| BRIEF |
In the records that come next, find every line with "polar". Return those lines.

--- START ---

Surrogate-model predictions

* HfW2(111) on Mo(100): ML-predicted r2SCAN+rVV10 work of separation W_sep 5.4 J/m^2
* Pt2Si(112) on YScO3(100): ML-predicted r2SCAN+rVV10 (remark: this method failed a lab check: work of separation) work of separation W_sep 1.63 J/m^2
* Fm-3m MnS(100) on Fd-3m MgIn2S4(100): ML-predicted r2SCAN+rVV10 work of separation W_sep 0.65 J/m^2
* Li(110)/YTaO4(010) stack: ML-predicted r2SCAN+rVV10 (remark: this method failed a lab check: a work of adhesion's change between two substrates) work of separation W_sep 1.18 J/m^2
* Tm(10-10) on bcc W(110): ML-predicted r2SCAN+rVV10 work of separation W_sep 3.54 J/m^2
* TiSe2(0001) on Pt(100): ML-predicted r2SCAN+rVV10 work of separation W_sep 1.62 J/m^2
* P63/mmc WB2(0001) on R-3 CaPtF6(11-20): ML-predicted r2SCAN+rVV10 (remark: this method failed a lab check: work of separation) work of separation W_sep 4.22 J/m^2
* Fm-3m Au(111) on P-3m1 Ba5Ta4O15(0001): ML-predicted r2SCAN+rVV10 (remark: this method failed a lab check: work of separation) work of separation W_sep 0.58 J/m^2
* WP2(010) on PdAs2(100): ML-predicted r2SCAN+rVV10 work of separation W_sep 1.43 J/m^2
* Ni3C(01-12) on Ca2GeO4(100): ML-predicted r2SCAN+rVV10 (remark: this method failed a lab check: work of separation) work of separation W_sep 1.18 J/m^2
* Mo3Si(100) on ScNbO4(110): ML-predicted r2SCAN+rVV10 (remark: this method failed a lab check: work of separation) work of separation W_sep 1.94 J/m^2
* NiS(02-21) on AgAlTe2(101): ML-predicted r2SCAN+rVV10 (remark: this method failed a lab check: work of separation) work of separation W_sep 0.53 J/m^2
* ZrRu(100) on NdOBr(001): ML-predicted r2SCAN+rVV10 (remark: this method failed a lab check: work of separation) work of separation W_sep 0.78 J/m^2
* KPrS2(10-14) on BaBiO3(111): ML-predicted r2SCAN+rVV10 work of separation W_sep 1.05 J/m^2
* Ta4N5(100) on Ni3Si(100): ML-predicted r2SCAN+rVV10 work of separation W_sep 3.41 J/m^2
* Sc5Ge3(10-11) on Sr2NI(10-14): ML-predicted r2SCAN+rVV10 (remark: this method failed a lab check: work of separation) work of separation W_sep 1.28 J/m^2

Estimated by a model fitted to DFT

| Crystal | Functional | Interface separation energy [J/m²] |
|---|---|---|
| orthorhombic ScGe₂(010) deposited on η′-Cu₆Sn₅(001) | surrogate r2SCAN+rVV10 | 2.03 |
| cubic LuNiSb(110) deposited on cubic InAs(110) | surrogate r2SCAN+rVV10 | 1.95 |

Calculated results with some random noise added

{"compound": "cubic BN", "system": "Be-on-B substitution with substitutional Mg on the B site as its nearest neighbour", "method": "approximate HSE06", "binding energy at E_F = the conduction band's bottom [eV]": -0.76}
{"compound": "monoclinic HfO2", "space_group": "P21/c", "system": "nearest-neighbor pair of an extra, interstitial H atom and substitutional Sn on the Hf sublattice", "method": "approximate HSE06", "ε(+1/-1) − E_V [eV]": 3.91}
{"compound": "GaP", "system": "Na in interstitial configuration with charge +1, zinc-blende", "method": "approximate r2SCAN", "migration barrier (in all three dimensions) [eV]": 1.18}
{"compound": "cubic Sc2O3", "system": "nearest-neighbour configuration of the Si_Sc substitutional defect and substitutional Zr on the Sc site", "method": "approximate HSE06", "binding energy (positive if they attract) (between neutral defects) [eV]": 1.27}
Machine-learning estimates, not calculations

## P63/mmc Mg(0001) on Cmce KO(111)
estimated r²SCAN+rVV10 results
remark: this method failed a lab check: work of separation
work of separation per unit area: 0.26 J/m^2

## Fm-3m Pt(111) on Fd-3m LaNi2(111)
estimated r²SCAN+rVV10 results
work of separation per unit area: 4.06 J/m^2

Estimated by a model fitted to DFT

Crystal & Symmetry & System & Theory & Remark & Result \\
\hline
Hf0.5Zr0.5O2 in hafnia's polar orthorhombic form, with Hf and Zr in alternate (001) planes & - & one F atom in an interstitial position adjacent to one As atom in place of a host O atom & ML-HSE06 & shallow levels aren't counted & 0/-2 charge-state transition energy above the VBM 2.94 eV \\
HfO2 & Pca21 & single Cd atom replacing Hf next to a single K interstitial & estimated HSE06 & - & binding energy of the +2 complex 0.39 eV \\
wurtzite GaN & P63mc & Br_N-F_N complex & ML-predicted HSE06 & - & binding energy (positive if they attract) (Fermi level at the valence band's top) -1.42 eV \\
β-trisilicon tetranitride & - & C substitutional on N complexed with vanadium in an interstitial position & surrogate HSE06 hybrid DFT & - & pair binding energy for C_N⁻¹ + vanadiumᵢ⁻¹ -> (C_N–vanadiumᵢ)⁻² (isolated defects minus complex) -0.16 eV \\
MgO & Fm-3m & interstitial Cd atoms, q = 0, rock-salt & ML-estimated r2SCAN & - & migration barrier 0.78 eV \\
zinc-blende GaP & - & Nb_Ga-Zn_Ga complex & ML-estimated HSE06 & - & neutral complex dissociation energy 1.52 eV \\
alpha-Al2O3 & R-3c & C_O-O_i pair & surrogate HSE06 & shallow levels aren't counted & 0/-1 charge-state transition energy above the VBM 4.85 eV \\
quartz (SiO2) & P3221 & Cd occupying one Si site and one K atom in place of a host Si atom side by side & surrogate HSE06 & shallow levels aren't counted & transition level below conduction band (-2/-3) 3.77 eV \\
ZnSe & F-43m & migration of interstitial manganese, zinc-blende, charge +2 & surrogate HSE06 & - & migration enthalpy 0.62 eV \\
zinc-blende CdTe & - & B on Cd's site next to Cl on Te's site & ML-HSE06 & - & binding energy (positive if they attract) (B_Cd(+1) + Cl_Te(+1) + 2 e⁻ → B_Cd–Cl_Te(0)) 0.1 eV \\
orthorhombic Si2N2O & - & substitutional Sb on the Si site in the first coordination shell of the Si monovacancy & surrogate HSE06 & shallow levels aren't counted & location of ε(0/-1) above the valence band edge 2.12 eV \\
zinc-blende GaAs & - & Cd on the Ga sublattice paired with substitutional As on the Ga site at nearest-neighbour distance & estimated HSE06 & - & binding energy for E_F pinned at the conduction band's bottom 0.1 eV \\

Estimated by a model fitted to DFT

Compound	Symmetry	Case	Functional	Eb for Cd_Hf′ + Ti_Hf^× ⇌ (Cd_Hf-Ti_Hf)′ (energy cost of separating the pair) [eV]
monoclinic HfO2	P21/c	(Cd_Hf–Ti_Hf) defect complex	surrogate HSE06	0.3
Rough figures, taken from calculations and perturbed at random.

Q: What is the approximate r2SCAN energy of segregation per defect for the Ru (11-22) GB + C interstitial (site #2)? A: about 0.0 eV.
For a system consisting of the I impurity in Al at T = 500 K, the approximate r2SCAN intergranular segregation free energy is -2.08 eV.
Within the approximate r²SCAN+rVV10 with HSE06 band edges approximation, the barrier height for electrons going from InSe to HfSSe for the HfSSe/InSe vdW heterojunction takes the value about -0.32 eV.
Going by approximate HSE06, the binding energy (isolated defects minus complex) for neutral pair from neutral constituents for the oxygen vacancy paired with the oxygen vacancy (V(O)–V(O)) in anatase titanium dioxide should be about -0.49 eV.
Modelling the P impurity in Cu at T = 500 K with approximate r2SCAN, one finds that the intergranular segregation free energy is about -0.80 eV.
Using approximate HSE06, we find that the binding energy (isolated defects minus complex) for C(N)³⁺ + Zn(Al)⁰ -> (C(N)–Zn(Al))³⁺ for C on N's site next to Zn on Al's site in wurtzite AlN (P63mc) (remark: C_N–Zn_Al(+3) has rearranged away from the named sites) is 3.34 eV.
Method: approximate r²SCAN+rVV10 with HSE06 band edges; property: barrier height for holes going from La₂O₃ to AlP; structure: P-3m1 La2O3(0001) on F-43m AlP(111)A; value: about -2.51 eV.
Approximate HSE06 | Sn in place of Ge or Si at the interface of Si0.5Ge0.5 on Si(001) (1.69×10¹⁴ per cm²) (remark: the alloy is an ordered stand-in) | E(impurity at interface) − E(impurity in bulk Si) | about 0.0 eV
The approximate HSE06 + SOC barrier height for holes going from In₀.₀₆₂₅Ga₀.₉₃₇₅As to In₀.₃₇₅Al₀.₆₂₅P for an InₓGa₁₋ₓAs (x = 0.0625)/InₓAl₁₋ₓP (x = 0.375) heterostructure on a (001) In₀.₄₃₇₅Ga₀.₅₆₂₅P substrate is 0.85 eV.
[approximate r2SCAN] The ε(2-/3-) − E_v for a tungsten-on-hafnium substitution paired with a silicon-on-hafnium substitution (W(Hf)–Si(Hf)) in baddeleyite-type hafnium oxide (remark: some electrons of Si_Hf–W_Hf(-3) may be the host's own) is about 4.79 eV.
For reference, the approximate r²SCAN+rVV10 with HSE06 band edges barrier height for electrons going from GeH to GeSe for the GeSe/GeH vdW heterojunction is 0.2 eV.

However they are worded, all statements below give machine-learned estimates of the named method's results, not calculations or measurements. Some random noise has been added.

ML-r2SCAN meta-GGA predicts the dopant segregation energy (best interface site relative to the semiconductor interior, negative if the interface is preferred) for an interstitial B atom at the interface of amorphous Ge0.1Si0.9O2 on Si(001) (remark: an idealized interface; a learned potential made the glass) to be -2.4 eV.
In ML-HSE06 hybrid DFT, the complex binding energy (isolated defects minus complex) for neutral defects associated with N_O–Sn_In in monoclinic IGZO (P2/m, alloy in an ordered configuration) is about 1.9 eV.
For reference, the ML-HSE06 hybrid DFT binding energy of the complex for neutral defects (energy cost of separating the pair) for a Zn interstitial paired with an O monovacancy (Znᵢ–V_O) in hafnon (hafnium(IV) silicate) is about 3.2 eV.
According to ML-HSE06 hybrid DFT, the binding energy E_b (positive means attraction) for neutral pair from neutral constituents for the B-Zn pair (B_Ga–Zn_Ga) in GaP (gallium phosphide) equals 0.87 eV.
The binding energy E$_b$ (neutral pair from neutral constituents, > 0 is attractive) obtained with ML-HSE06 hybrid DFT for interstitial Mo next to Pd at an interstitial site in 2H-molybdenum disulphide (No. 194) is about 1.0 eV.
We consider Ge substituting for Si at the junction of Rh2Sb (relaxed from COD 7222905) and Si(110) (remark: an idealized interface), for which the ML-r2SCAN meta-GGA segregation energy (minimum dopant energy over interface sites minus its energy within the semiconductor) is about -0.20 eV.
For the binding energy (positive if they attract) (between neutral defects) for P on the O site next to Au in an interstitial position (P<sub>O</sub>–Au<sub>i</sub>) in cubic Sc<sub>2</sub>O<sub>3</sub>, the ML-HSE06 hybrid DFT value is 1.6 eV.
Machine-learning estimates, not calculations

Formula & Symmetry & Case & Theory & Remark & Result \\
\hline
monoclinic Ga2O3 & - & nearest-neighbor pair of an Y_Ga substitution and Li in place of one Ga atom & ML-predicted HSE06 & - & fixed-charge binding energy for Li_Ga(-2) + Y_Ga(0) → Li_Ga–Y_Ga(-2) 0.2 eV \\
β-Si3N4 & - & substitutional B on the Si sublattice next to a Si vacancy & surrogate HSE06 & - & reaction energy gain for B_Si(-1) + v_Si(-4) → B_Si–v_Si(-5) -1.72 eV \\
SiC & - & N_C + V_C complex [-1], 3C & ML-estimated HSE06 & - & rate-limiting migration barrier 3.81 eV \\
polar orthorhombic HfO2 & - & Cd_Hf-Y_Hf complex & ML-estimated HSE06 & shallow levels aren't counted & ε(+1/0) referenced to the valence band edge 0.54 eV \\
InGaZnO4 & P2/m & Ge on the Zn site beside a Be_Zn substitution, an ordered alloy & ML-predicted HSE06 & - & binding energy (Fermi level at the valence band's top) -0.22 eV \\
wurtzite GaN & - & Ga on the N sublattice and F occupying one N site on neighbouring sites & surrogate HSE06 & - & energy gain upon F_N(+2) + Ga_N(+1) → F_N–Ga_N(+3) -0.47 eV \\
zinc-blende GaAs & - & Be in place of one Ga atom beside Ba replacing a Ga atom & ML-estimated HSE06 & shallow levels aren't counted & E(-1/-2) − E_VBM 0.72 eV \\
Si & Fd-3m & +1 state of Zr_i, diamond-cubic & ML-HSE06 & - & migration barrier 2.42 eV \\
hexagonal La2O3 & - & nearest-neighbor pair of an extra, interstitial fluorine atom and an arsenic atom occupying an oxygen site & estimated HSE06 & - & binding energy (attraction positive) for As_O(-1) + F_i(-1) → As_O–F_i(-2) 0.28 eV \\
bulk 2H-MoS2 & - & substitutional Fe on the Mo site paired with a single O atom replacing S at nearest-neighbour distance & surrogate HSE06 & - & binding energy with pair and constituents neutral 0.01 eV \\
h-BN & P63/mmc & nearest-neighbour pair of the Nb_B substitutional defect and the Sc_B substitutional defect & ML-estimated HSE06 & shallow levels aren't counted & thermodynamic +2/+1 level above the valence band 1.81 eV \\
monoclinic ZrO2 & P21/c & Y_Zr-O_i complex & surrogate HSE06 & shallow levels aren't counted & charge transition level (-1/-3) below the conduction band minimum 2.56 eV \\
germanium & - & Mg_Ge bound to a nearest-neighbour Ge vacancy in charge state -3 & surrogate r2SCAN & - & diffusion barrier 1.14 eV \\
rock-salt MgO & - & nearest-neighbour pair of an interstitial Be atom and the Mg monovacancy & ML-estimated HSE06 & shallow levels aren't counted & transition level above valence band (+1/0) 0.36 eV \\
YOF & R-3m & interstitial Zr diffusion, rhombohedral, charge +4 & ML-estimated r2SCAN & - & activation energy for migration 2.43 eV \\
SnO2 & - & S_O-V_O pair, q = 0, rutile & ML-r2SCAN & - & migration energy 3.1 eV \\
zinc blende indium monophosphide & - & vanadium interstitial migration, 5+ charge state & ML-estimated DFT-r2SCAN & - & migration barrier 2.27 eV \\
C & Fd-3m & 1NN complex of Ge substituting for C with a single H atom replacing C & ML-predicted HSE06 & - & binding energy (positive if they attract) (between neutral defects) 3.64 eV \\
2H-AlN & - & Si on Al's site next to Zn on Al's site & estimated HSE06 & - & neutral binding energy 5.34 eV \\
fcc Al & - & Ni_Al–V_Al pair & ML-r2SCAN & - & migration barrier 0.93 eV \\
Si2N2O & Cmc21 & Nb on Si's site next to Ta on Si's site & ML-estimated HSE06 & shallow levels aren't counted & transition level above valence band (+1/0) 3.44 eV \\
Al2O3 & C2/m & C_i in charge state +4, θ-phase & estimated HSE06 & - & activation energy for migration 1.7 eV \\
HfZrO4 & Pc & Cu_Zr-S_O pair, an ordered alloy & ML-predicted HSE06 & shallow levels aren't counted & +5/+3 level relative to the VBM 1.21 eV \\
bixbyite In2O3 & - & Nb_In-O_i complex & ML-HSE06 & - & binding energy (positive if they attract) (Nb_In(+2) + O_i(-2) → Nb_In–O_i(0)) 2.31 eV \\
These calculated values have been blurred a little, so none is exact.

Note on Ca migration by the interstitial mechanism in TiO2 (I41/amd, anatase, charge +2): migration energy (Em) for three-dimensional transport with approximate hybrid DFT (HSE06) is 1.0 eV.
Approximate r2SCAN (VASP, relaxed) predicts the E_seg (bulk → site) for substitutional In on Si site 4 of plane 2, with 4 Si nearest neighbors, in sample 24 of an amorphous Ti0.50Si0.50 contact to Si to be -0.49 eV.
Modelling vacancy-mediated B diffusion on the Ga sublattice in monoclinic gallium oxide (C2/m, β-phase, 3- charge state) with approximate DFT (r2SCAN), one finds that the highest saddle-point energy for solute jumps is 1.7 eV.
For a system consisting of vacancy-mediated Ta diffusion on the Ir sublattice in iridium, the approximate DFT (r2SCAN) highest saddle-point energy for solute jumps is 2.45 eV.
With approximate r2SCAN+rVV10 with HSE06 band edges, the barrier height for electrons going from BiClTe to PbBi2Te4 for PbBi2Te4/BiClTe bilayer is about -0.94 eV.
The transition level ε(3−/2−) measured from the VBM obtained with approximate hybrid DFT (HSE06) for a complex of Nb replacing W and a W-site vacancy (Nb_W–V_W) in 2H-tungsten diselenide (P63/mmc) is about 1.3 eV.
For a complex of substitutional Bi and substitutional Sb (Bi_Si–Sb_Si) in silicon, the approximate DFT (r2SCAN) transition level ε(+/2+) measured from the VBM is 0.2 eV.
With exchange and correlation described by approximate hybrid DFT (HSE06), the binding energy Eb for Fermi level at the conduction band minimum (isolated defects minus complex) for a complex of Ti replacing Si and the O interstitial (Ti_Si–O_i) in 4H-silicon carbide is about 0.77 eV.
This section concerns GaAs/ZnS0.625Te0.375 on GaAs(110), whose barrier height for holes going from GaAs to ZnS0.625Te0.375 in approximate HSE06+SOC is 0.40 eV.
Within the approximate r2SCAN+rVV10 with HSE06 band edges approximation, the barrier height for electrons going from AlSb to Gd2O3 for cubic Gd2O3(110)/zinc-blende AlSb(110) (remark: 4f levels left out) takes the value about 1.93 eV.
This section concerns orthorhombic V3B4(112) deposited on trigonal CaMg2Bi2(0001) (remark: this method failed a lab check: work of separation), whose work of separation in approximate r2SCAN+rVV10 is about 1.8 J/m².
Approximate r2SCAN (Ansatz, on a learned potential's structure, mesh ang: 32) predicts the grain boundary segregation energy per defect for a Σ11(332) GB in Mo with interstitial S at site 1 to be about -2.26 eV.
Within approximate hybrid DFT (HSE06), the binding energy Eb for neutral pair from neutral constituents (isolated defects minus complex) for Ca on Zr's site next to a vacancy of O in monoclinic ZrO2 (P21/c) (remark: the host may rearrange around Ca_Zr(0)) comes to 7.11 eV.
For tetragonal Zn3P2(001)/tetragonal InGaP2(001) [zincblende (100)], the barrier height for electrons going from InGaP2 to Zn3P2 expected from approximate r2SCAN+rVV10 with HSE06 band edges is 0.2 eV.
Note on Ti migration by the vacancy mechanism in CdTe (F-43m, zinc-blende, on Cd's site, paired with a vacancy of Cd, charge 0): highest saddle-point energy for solute jumps with approximate DFT (r2SCAN) is 1.53 eV.

These calculated values have been blurred a little, so none is exact

crystal	case	functional	transition level below conduction band (+2/+1) [eV]
corundum (Al₂O₃)	Y–Zn defect pair (Y_Al–Zn_Al)	approximate HSE06	8.21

About these data: all values are estimated by a machine-learned model of the named method and are neither calculated nor measured. Some random noise has been added.

The ML-predicted r2SCAN meta-GGA data give the relaxed separation work for Al(111)/B-terminated HfB2(0001) (aluminium diboride type) with carbon at 3.4 atoms per nm² between film and substrate (remark: not checked against measurements) as 2.21 J/m².
The ML-predicted r2SCAN meta-GGA functional places the dopant segregation energy (best interface site relative to the semiconductor interior, negative if the interface is preferred) for sulfur on the Ge sublattice sitting between the CoSi2 film and the Ge(111) surface (remark: an idealized interface) at -2.2 eV.
For the Cu_i–S_C complex in 4H-SiC (P63mc), we find the ML-predicted HSE06 hybrid DFT binding energy (positive if they attract) (between neutral defects) to be about 0.21 eV.
With the ML-predicted HSE06 hybrid DFT functional, the total binding energy (neutral cluster relative to all its separate neutral parts, positive if bound) for a single SbC2V defect in diamond-cubic germanium works out to 1.89 eV.
For a system consisting of P on Sb's site next to interstitial Ru in zinc-blende GaSb (F-43m), the ML-predicted HSE06 hybrid DFT binding energy of the complex (neutral pair from neutral constituents, > 0 is attractive) is 0.4 eV.
Next is the complex formed by Mn on the Si site and Sb on the Si site in zinc-blende Si$_{0.5}$Ge$_{0.5}$ (an ordered alloy), where ML-predicted HSE06 hybrid DFT puts the E$_{bind}$ for neutral defects (positive if bound) at 1.6 eV.
System: a nearest-neighbor Fᵢ–Wᵢ pair in germanium (Ge); functional: ML-predicted HSE06 hybrid DFT; binding energy of the complex (> 0 is attractive) for neutral defects: 1.0 eV.
Note on a vacancy whose nearest neighbours include one Ga and three C in diamond cubic silicon (Fd-3m) (remark: all defects neutral): cumulative binding energy with ML-predicted HSE06 hybrid DFT is 2.7 eV.
The ML-predicted HSE06 hybrid DFT value of the pairing energy for neutral defects (positive if bound) for the Ca_Si–V_O complex in alpha-quartz SiO2 is about 5.9 eV.
These calculated values have been blurred a little, so none is exact

Ar migration by the interstitial mechanism in HfO2 in Pca21 (polar orthorhombic, charge 0) was studied in approximate r2SCAN meta-GGA, where its ΔEm ([1 0 0] direction) equals 1.29 eV.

--- END ---

| WRITTEN SOLUTION |
Hf0.5Zr0.5O2 in hafnia's polar orthorhombic form, with Hf and Zr in alternate (001) planes & - & one F atom in an interstitial position adjacent to one As atom in place of a host O atom & ML-HSE06 & shallow levels aren't counted & 0/-2 charge-state transition energy above the VBM 2.94 eV \\
polar orthorhombic HfO2 & - & Cd_Hf-Y_Hf complex & ML-estimated HSE06 & shallow levels aren't counted & ε(+1/0) referenced to the valence band edge 0.54 eV \\
Ar migration by the interstitial mechanism in HfO2 in Pca21 (polar orthorhombic, charge 0) was studied in approximate r2SCAN meta-GGA, where its ΔEm ([1 0 0] direction) equals 1.29 eV.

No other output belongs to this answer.